### EXERCISE
Among the entries below, find the line with "Q: What does LAK on r²SCAN geometries give for an", then quote it and each following line up to and including the line with "is 0.006 electrons.", and nothing else.

↓

A: The net s spin on the atom (in its PAW sphere) is 0.122 electrons, the net p spin on the atom (in its PAW sphere) is 0.096 electrons and the net d spin on the atom (in its PAW sphere) is 0.008 electrons.

Task: estimate the r²SCAN result for an O atom (neighbours Ga at 1.80 Å (which has 3 O), Zn at 1.93 Å (4 O), In at 2.18 Å (6 O); 4.39 Å from the defect) at an O vacancy holding one H (charge 0; as H on metal; the missing O was bonded to 1 In and 2 Ga; nearest metals Ga at 1.9 Å, In at 2.1 Å, Ga at 2.6 Å, Zn at 2.7 Å and In at 3.3 Å) in amorphous indium gallium zinc oxide with an atomic ratio of In:Ga:Zn = 1:2:1 (remark: a learned potential made the glass; this form is never the stable one in HSE06).
Answer: net s spin on the atom (in its PAW sphere) 0.003 electrons and net p spin on the atom (in its PAW sphere) 0.038 electrons

Q: What does HSE06 on r²SCAN geometries give for an In atom (neighbours O at 2.09, 2.17, 2.25 and 2.31 Å; H at 2.09 Å; nearest metal In at 2.94 Å; 1.97 Å from the defect) with the most spin in its sphere at an O vacancy holding one H (charge 0; as H on metal; the missing O was bonded to 3 In and 1 Ga; nearest metals In at 2.0 Å, Ga at 2.1 Å, In at 2.2 Å, In at 2.3 Å and Zn at 3.2 Å) in amorphous indium gallium zinc oxide with an atomic ratio of In:Ga:Zn = 3:1:2 (remark: a learned potential made the glass; it may ionize in a larger cell; this form is never the stable one in HSE06)?
A: The net s spin on the atom (in its PAW sphere) is 0.088 electrons, the net p spin on the atom (in its PAW sphere) is 0.053 electrons and the net d spin on the atom (in its PAW sphere) is 0.011 electrons.

Q: What does LAK on r²SCAN geometries give for an In atom (neighbours O at 2.07, 2.16, 2.18, 2.31 and 2.37 Å; nearest metal In at 3.23 Å; 2.38 Å from the defect) at an O vacancy (charge +1; the missing O was bonded to 4 In; nearest metals In at 2.2 Å, In at 2.3 Å, In at 2.3 Å, In at 2.4 Å and In at 3.6 Å) in indium gallium oxide (amorphous, 3 In per 1 Ga) (remark: a learned potential made the glass; it may ionize in a larger cell; this form is never the stable one in HSE06)?
A: The net s spin on the atom (in its PAW sphere) is 0.011 electrons, the net p spin on the atom (in its PAW sphere) is 0.008 electrons and the net d spin on the atom (in its PAW sphere) is 0.005 electrons.

Q: What does LAK on r²SCAN geometries give for a Ga atom (neighbours O at 1.80, 1.90 and 1.91 Å; H at 1.92 Å; nearest metal Ga at 2.77 Å; 1.62 Å from the defect) with the most spin in its sphere at an O vacancy holding one H (charge 0; as H on metal; the missing O was bonded to 4 Ga; nearest metals Ga at 1.6 Å, Ga at 2.0 Å, Ga at 2.2 Å, Ga at 2.2 Å and Ga at 3.3 Å) in amorphous Ga2O3 (remark: a learned potential made the glass; it may ionize in a larger cell; this form is never the stable one in HSE06)?
A: The net s spin on the atom (in its PAW sphere) is 0.103 electrons, the net p spin on the atom (in its PAW sphere) is 0.089 electrons and the net d spin on the atom (in its PAW sphere) is 0.006 electrons.

Task: estimate the r²SCAN result for a Ga atom (neighbours O at 1.82, 1.82 and 1.86 Å; nearest metal In at 2.82 Å; 1.54 Å from the defect) at an O vacancy (charge +1; the missing O was bonded to 1 In and 2 Ga; nearest metals Ga at 1.5 Å, Ga at 2.1 Å, In at 2.2 Å, Ga at 3.4 Å and Ga at 3.4 Å) in amorphous In-Ga oxide (In:Ga = 1:2) (remark: a learned potential made the glass; this form is never the stable one in HSE06).
Answer: net s spin on the atom (in its PAW sphere) 0.042 electrons, net p spin on the atom (in its PAW sphere) 0.084 electrons and net d spin on the atom (in its PAW sphere) 0.015 electrons

Q: What does LAK on r²SCAN geometries give for a Zn atom (neighbours O at 1.93, 1.94 and 2.12 Å; nearest metal In at 2.98 Å; 1.89 Å from the defect) at an O vacancy (charge +1; the missing O was bonded to 2 In, 1 Ga and 1 Zn; nearest metals Ga at 1.8 Å, Zn at 1.9 Å, In at 2.7 Å, In at 2.8 Å and Zn at 3.3 Å) in amorphous indium gallium zinc oxide with an atomic ratio of In:Ga:Zn = 2:1:2 (remark: a learned potential made the glass; this form is never the stable one in HSE06)?
A: The net s spin on the atom (in its PAW sphere) is 0.050 electrons, the net p spin on the atom (in its PAW sphere) is 0.046 electrons and the net d spin on the atom (in its PAW sphere) is 0.004 electrons.

Task: estimate the r²SCAN result for an In atom (neighbours O at 2.14, 2.16, 2.19, 2.30, 2.37 and 2.40 Å; nearest metal Zn at 3.27 Å; 4.62 Å from the defect) at an O vacancy (charge +1; the missing O was bonded to 2 In and 1 Zn; nearest metals In at 1.9 Å, In at 2.0 Å, Zn at 2.1 Å, Zn at 3.4 Å and Zn at 3.4 Å) in indium zinc oxide (amorphous, 1 In per 1 Zn) (remark: a learned potential made the glass; it may ionize in a larger cell; this form is never the stable one in HSE06).
Answer: net s spin on the atom (in its PAW sphere) 0.003 electrons, net p spin on the atom (in its PAW sphere) 0.001 electrons and net d spin on the atom (in its PAW sphere) 0.000 electrons

Task: estimate the HSE06 on r²SCAN geometries result for an O atom (neighbours Ga at 1.81 Å (which has 3 O), Zn at 1.99 Å (4 O), In at 2.11 Å (6 O); 2.96 Å from the defect) at an O vacancy (charge +1; the missing O was bonded to 1 Ga and 2 Zn; nearest metals Zn at 1.8 Å, Ga at 1.9 Å, Zn at 2.3 Å, Zn at 3.5 Å and Zn at 3.6 Å) in amorphous indium gallium zinc oxide with an atomic ratio of In:Ga:Zn = 1:1:4 (remark: a learned potential made the glass; this form is never the stable one in HSE06).
Answer: net s spin on the atom (in its PAW sphere) 0.007 electrons and net p spin on the atom (in its PAW sphere) 0.085 electrons

Task: estimate the LAK on r²SCAN geometries result for an In atom (neighbours O at 2.10, 2.13, 2.18, 2.25 and 2.30 Å; H at 2.05 Å; nearest metal Zn at 2.72 Å; 2.05 Å from the defect) at interstitial H (charge 0; as H on metal; nearest metals Zn at 1.8 Å, In at 2.0 Å, Zn at 2.8 Å, Zn at 2.9 Å and Zn at 3.0 Å) in amorphous In-Zn oxide (In:Zn = 1:5) (remark: a learned potential made the glass; the structure isn't a minimum in HSE06; this form is never the stable one in HSE06).
Answer: net s spin on the atom (in its PAW sphere) -0.006 electrons, net p spin on the atom (in its PAW sphere) 0.012 electrons and net d spin on the atom (in its PAW sphere) 0.015 electrons

Task: estimate the LAK on r²SCAN geometries result for an In atom (neighbours O at 2.15, 2.17, 2.21, 2.30, 2.42, 2.46 and 2.58 Å; nearest metal In at 3.08 Å; 4.04 Å from the defect) at an O vacancy (charge +1; the missing O was bonded to 4 In; nearest metals In at 1.9 Å, In at 2.1 Å, In at 2.3 Å, In at 2.5 Å and Ga at 3.4 Å) in indium gallium oxide (amorphous, 2 In per 1 Ga) (remark: a learned potential made the glass; it may ionize in a larger cell; this form is never the stable one in HSE06).
Answer: net s spin on the atom (in its PAW sphere) 0.005 electrons, net p spin on the atom (in its PAW sphere) 0.000 electrons and net d spin on the atom (in its PAW sphere) 0.000 electrons

Task: estimate the LAK on r²SCAN geometries result for an In atom (neighbours O at 2.06, 2.11, 2.12, 2.13, 2.40 and 2.47 Å; nearest metal In at 3.11 Å; 4.9 Å from the defect) at an O vacancy (charge +1; the missing O was bonded to 2 In and 2 Ga; nearest metals Ga at 1.8 Å, Ga at 1.9 Å, In at 2.2 Å, In at 2.4 Å and Ga at 3.5 Å) in amorphous In-Ga-Zn oxide (In:Ga:Zn = 3:2:1) (remark: a learned potential made the glass; this form is never the stable one in HSE06).
Answer: net s spin on the atom (in its PAW sphere) 0.004 electrons, net p spin on the atom (in its PAW sphere) 0.005 electrons and net d spin on the atom (in its PAW sphere) 0.002 electrons

Q: What does HSE06 on r²SCAN geometries give for an O atom (neighbours Ga at 1.84 Å (which has 3 O), Zn at 1.89 Å (4 O), Zn at 2.01 Å (4 O), Zn at 2.41 Å (4 O); 2.44 Å from the defect) at an O vacancy (charge +1; the missing O was bonded to 1 Ga and 3 Zn; nearest metals Ga at 1.7 Å, Zn at 1.9 Å, Zn at 2.2 Å, Zn at 2.7 Å and Zn at 3.3 Å) in amorphous Ga-Zn oxide (Ga:Zn = 1:5) (remark: a learned potential made the glass; the structure isn't a minimum in HSE06; this form is never the stable one in HSE06)?
A: The net s spin on the atom (in its PAW sphere) is 0.003 electrons and the net p spin on the atom (in its PAW sphere) is 0.061 electrons.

↑

### SOLUTION TO THIS EXERCISE
Q: What does LAK on r²SCAN geometries give for an In atom (neighbours O at 2.07, 2.16, 2.18, 2.31 and 2.37 Å; nearest metal In at 3.23 Å; 2.38 Å from the defect) at an O vacancy (charge +1; the missing O was bonded to 4 In; nearest metals In at 2.2 Å, In at 2.3 Å, In at 2.3 Å, In at 2.4 Å and In at 3.6 Å) in indium gallium oxide (amorphous, 3 In per 1 Ga) (remark: a learned potential made the glass; it may ionize in a larger cell; this form is never the stable one in HSE06)?
A: The net s spin on the atom (in its PAW sphere) is 0.011 electrons, the net p spin on the atom (in its PAW sphere) is 0.008 electrons and the net d spin on the atom (in its PAW sphere) is 0.005 electrons.

Q: What does LAK on r²SCAN geometries give for a Ga atom (neighbours O at 1.80, 1.90 and 1.91 Å; H at 1.92 Å; nearest metal Ga at 2.77 Å; 1.62 Å from the defect) with the most spin in its sphere at an O vacancy holding one H (charge 0; as H on metal; the missing O was bonded to 4 Ga; nearest metals Ga at 1.6 Å, Ga at 2.0 Å, Ga at 2.2 Å, Ga at 2.2 Å and Ga at 3.3 Å) in amorphous Ga2O3 (remark: a learned potential made the glass; it may ionize in a larger cell; this form is never the stable one in HSE06)?
A: The net s spin on the atom (in its PAW sphere) is 0.103 electrons, the net p spin on the atom (in its PAW sphere) is 0.089 electrons and the net d spin on the atom (in its PAW sphere) is 0.006 electrons.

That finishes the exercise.